__Exercise details__. Copy out all of the data that follows, exactly as it appears.

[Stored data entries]
----------------------------------------

dimagnesium silicate (No. 164), Mn at the Si position (Mn_Si), 1/6 substitution by AM05 (remark: doubtful) => calculated widest gap near the Fermi level 1.059 eV; vs measured: undoped Mg2SiO4 (forsterite, Pnma): band gap = 8.4 eV (single crystal)
RbICl6 (No. 12) by DSH => calculated widest gap near the Fermi level 3.319 eV, calculated gap between filled and empty levels 3.319 eV
M-type LuTaO4 (C2/c), Mn substituting for Lu, 1 in 4 by revPBE0 => calculated widest gap near the Fermi level 3.679 eV, calculated gap between filled and empty levels 3.679 eV, net spin moment of the cell 4 μB, largest spin moment on one atom 3.523 μB
LaTl5S4 (P-1), neutral O interstitial, 30-atom cell by GW (G0W0 from r2SCAN) => calculated widest gap near the Fermi level 1.852 eV, calculated gap between filled and empty levels 1.852 eV
Mg2Zn3Se2Te3 (No. 8) by PBEsol+D3(BJ) => calculated widest gap near the Fermi level 0.644 eV, calculated gap between filled and empty levels 0.644 eV
Cs4Re6Se13 (No. 15) by HISS => calculated widest gap near the Fermi level 2.227 eV, calculated gap between filled and empty levels 2.227 eV
Cs3RhF6 (R-3), Ba substituting for Cs (site 1 of 2), 1 in 9 by PBEsol => calculated widest gap near the Fermi level 1.500 eV, calculated gap between filled and empty levels 0.000 eV
In7P6As (No. 1), Sn at the P position (Sn_P) (site 1 of 3), 1/18 substitution by HSE06 (remark: doubtful: the k-mesh, or the interpolation on it, may be too coarse) => calculated widest gap near the Fermi level 0.843 eV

----------------------------------------

__The answer__.
dimagnesium silicate (No. 164), Mn at the Si position (Mn_Si), 1/6 substitution by AM05 (remark: doubtful) => calculated widest gap near the Fermi level 1.059 eV; vs measured: undoped Mg2SiO4 (forsterite, Pnma): band gap = 8.4 eV (single crystal)
RbICl6 (No. 12) by DSH => calculated widest gap near the Fermi level 3.319 eV, calculated gap between filled and empty levels 3.319 eV
M-type LuTaO4 (C2/c), Mn substituting for Lu, 1 in 4 by revPBE0 => calculated widest gap near the Fermi level 3.679 eV, calculated gap between filled and empty levels 3.679 eV, net spin moment of the cell 4 μB, largest spin moment on one atom 3.523 μB
LaTl5S4 (P-1), neutral O interstitial, 30-atom cell by GW (G0W0 from r2SCAN) => calculated widest gap near the Fermi level 1.852 eV, calculated gap between filled and empty levels 1.852 eV
Mg2Zn3Se2Te3 (No. 8) by PBEsol+D3(BJ) => calculated widest gap near the Fermi level 0.644 eV, calculated gap between filled and empty levels 0.644 eV
Cs4Re6Se13 (No. 15) by HISS => calculated widest gap near the Fermi level 2.227 eV, calculated gap between filled and empty levels 2.227 eV
Cs3RhF6 (R-3), Ba substituting for Cs (site 1 of 2), 1 in 9 by PBEsol => calculated widest gap near the Fermi level 1.500 eV, calculated gap between filled and empty levels 0.000 eV
In7P6As (No. 1), Sn at the P position (Sn_P) (site 1 of 3), 1/18 substitution by HSE06 (remark: doubtful: the k-mesh, or the interpolation on it, may be too coarse) => calculated widest gap near the Fermi level 0.843 eV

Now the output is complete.